■ **TRY IT**
Scan the records for the line containing "H 5.86 7.576 20.527"; extract it and all later lines, verbatim, through the end, and nothing before it.

■ **RECORDS SHOWN**
━━━━━━━━━━━━━━━━━━━━━━━━━━━━━━

Mo 6.516 9.178 12.734
Mo 1.538 10.796 12.743
Mo 2.643 0.522 12.758
S 9.164 0.572 14.34
S 3.999 1.971 14.378
S -1.019 3.337 14.369
S 4.728 7.341 14.37
S 0.219 9.493 14.41
S -5.084 10.633 14.356
S -2.792 6.573 14.561
S 7.223 3.698 14.709
H 7.482 5.954 15.609
H -2.532 8.665 15.747
H 1.357 3.885 15.872
H 0.303 11.222 16.028
C 9.204 0.999 16.14
H 9.236 2.09 16.143
H 4.157 3.575 16.095
C 7.244 4.983 16.052
H 0.348 5.292 16.118
C 4.29 7.008 16.141
C -2.699 7.64 16.093
C 4.005 2.494 16.164
C -0.713 3.428 16.182
H 3.242 7.302 16.236
C 0.263 10.137 16.153
C -5.191 10.378 16.191
H 11.299 0.62 16.32
H 4.358 5.924 16.259
H 7.849 9.297 16.328
H -3.131 10.911 16.447
H 6.031 1.884 16.467
H 2.997 2.309 16.545
H -0.574 2.396 16.514
C 0.516 4.266 16.464
H 6.234 5.021 16.471
H -3.699 7.574 16.533
H 2.359 9.818 16.477
H 6.772 10.702 16.49
H 8.243 0.683 16.553
H -1.614 3.837 16.647
H -0.648 7.326 16.633
H -0.706 9.878 16.588
H 9.253 4.582 16.652
H 1.842 0.336 16.84
H 6.24 7.608 16.794
C 10.379 0.398 16.875
C -4.095 11.116 16.93
H 4.196 11.167 16.897
C 5.077 1.838 17.006
H 4.997 8.82 17.048
C 1.41 9.613 16.988
C 8.253 4.547 17.102
C -1.641 7.163 17.069
C 5.198 7.743 17.106
H 1.337 8.522 17.075
H 4.839 0.781 17.158
H -1.739 6.08 17.209
H 8.065 3.497 17.357
C 0.848 4.25 17.95
H 2.947 4.791 17.864
H 1.851 6.166 17.944
H 5.492 3.595 18.163
H 8.408 6.42 18.159
C 10.466 0.947 18.298
H 10.473 2.043 18.259
H 1.063 3.22 18.261
C 2.017 5.15 18.313
H -1.673 8.938 18.286
H 1.49 11.336 18.265
C 5.212 2.551 18.35
C 8.233 5.363 18.389
C -1.744 7.854 18.427
C 1.403 10.251 18.376
C -4.041 10.71 18.401
H -0.037 4.552 18.522
C 5.038 7.246 18.539
H -3.916 9.624 18.462
H -0.352 0.826 18.58
H 5.284 6.178 18.564
H -1.943 11.137 18.745
H 9.56 0.669 18.847
H 7.216 1.856 18.792
H 4.235 2.589 18.848
H 7.235 5.311 18.838
H 3.99 7.315 18.842
H -2.74 7.671 18.845
H 3.489 9.866 18.82
H 0.429 10.075 18.848
H -5.001 10.929 18.875
C 11.693 0.452 19.046
H 10.273 4.896 18.973
H 0.32 7.554 19.028
H 5.643 11.222 19.038
H 3.087 0.626 19.088
H 6.965 7.983 19.211
C -2.919 11.401 19.16
C 6.236 1.908 19.275
C 2.508 9.738 19.286
C 9.265 4.871 19.397
H 2.16 5.201 19.395
C -0.686 7.4 19.423
H 5.943 0.889 19.538
C 5.918 8.003 19.524
H 2.379 8.674 19.499
H 5.618 9.052 19.593
H 9.058 3.837 19.688
H -0.785 6.337 19.654
H 11.692 0.773 20.089
H 6.351 2.476 20.2
H 4.447 4.558 20.213
H 2.519 10.268 20.241
H -2.917 11.132 20.218
H 9.27 5.48 20.304
H -0.762 7.951 20.364
H 2.052 2.063 20.493
H 5.86 7.576 20.527
H -0.521 2.896 20.559
C 1.661 2.886 21.075
C 0.3 3.323 21.113
H -5.345 11.778 21.147
C 4.632 4.735 21.273
H 5.712 4.716 21.439
H -4.939 10.067 21.353
H 4.271 5.74 21.506
H 4.288 2.69 21.896
C 2.435 3.726 21.941
C -5.358 10.943 21.851
C 0.225 4.445 21.993
C 3.918 3.691 22.136
H 6.562 10.719 22.084
H -0.667 5.004 22.231
C 1.537 4.692 22.502
H -3.519 11.462 22.85
Ru 0.909 2.696 23.105
C -4.57 11.295 23.105
H 4.149 3.868 23.19
H 1.812 5.474 23.194
H 11.786 0.665 23.381
C 1.019 0.636 23.833
H -4.584 10.44 23.793
C -0.337 1.095 23.904
C 1.796 1.49 24.682
H 2.859 1.403 24.849
C -0.392 2.218 24.786
H -1.276 2.779 25.044
C 0.93 2.463 25.269
H 1.22 3.242 25.957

━━━━━━━━━━━━━━━━━━━━━━━━━━━━━━

■ **WRITTEN REPLY**
H 5.86 7.576 20.527
H -0.521 2.896 20.559
C 1.661 2.886 21.075
C 0.3 3.323 21.113
H -5.345 11.778 21.147
C 4.632 4.735 21.273
H 5.712 4.716 21.439
H -4.939 10.067 21.353
H 4.271 5.74 21.506
H 4.288 2.69 21.896
C 2.435 3.726 21.941
C -5.358 10.943 21.851
C 0.225 4.445 21.993
C 3.918 3.691 22.136
H 6.562 10.719 22.084
H -0.667 5.004 22.231
C 1.537 4.692 22.502
H -3.519 11.462 22.85
Ru 0.909 2.696 23.105
C -4.57 11.295 23.105
H 4.149 3.868 23.19
H 1.812 5.474 23.194
H 11.786 0.665 23.381
C 1.019 0.636 23.833
H -4.584 10.44 23.793
C -0.337 1.095 23.904
C 1.796 1.49 24.682
H 2.859 1.403 24.849
C -0.392 2.218 24.786
H -1.276 2.779 25.044
C 0.93 2.463 25.269
H 1.22 3.242 25.957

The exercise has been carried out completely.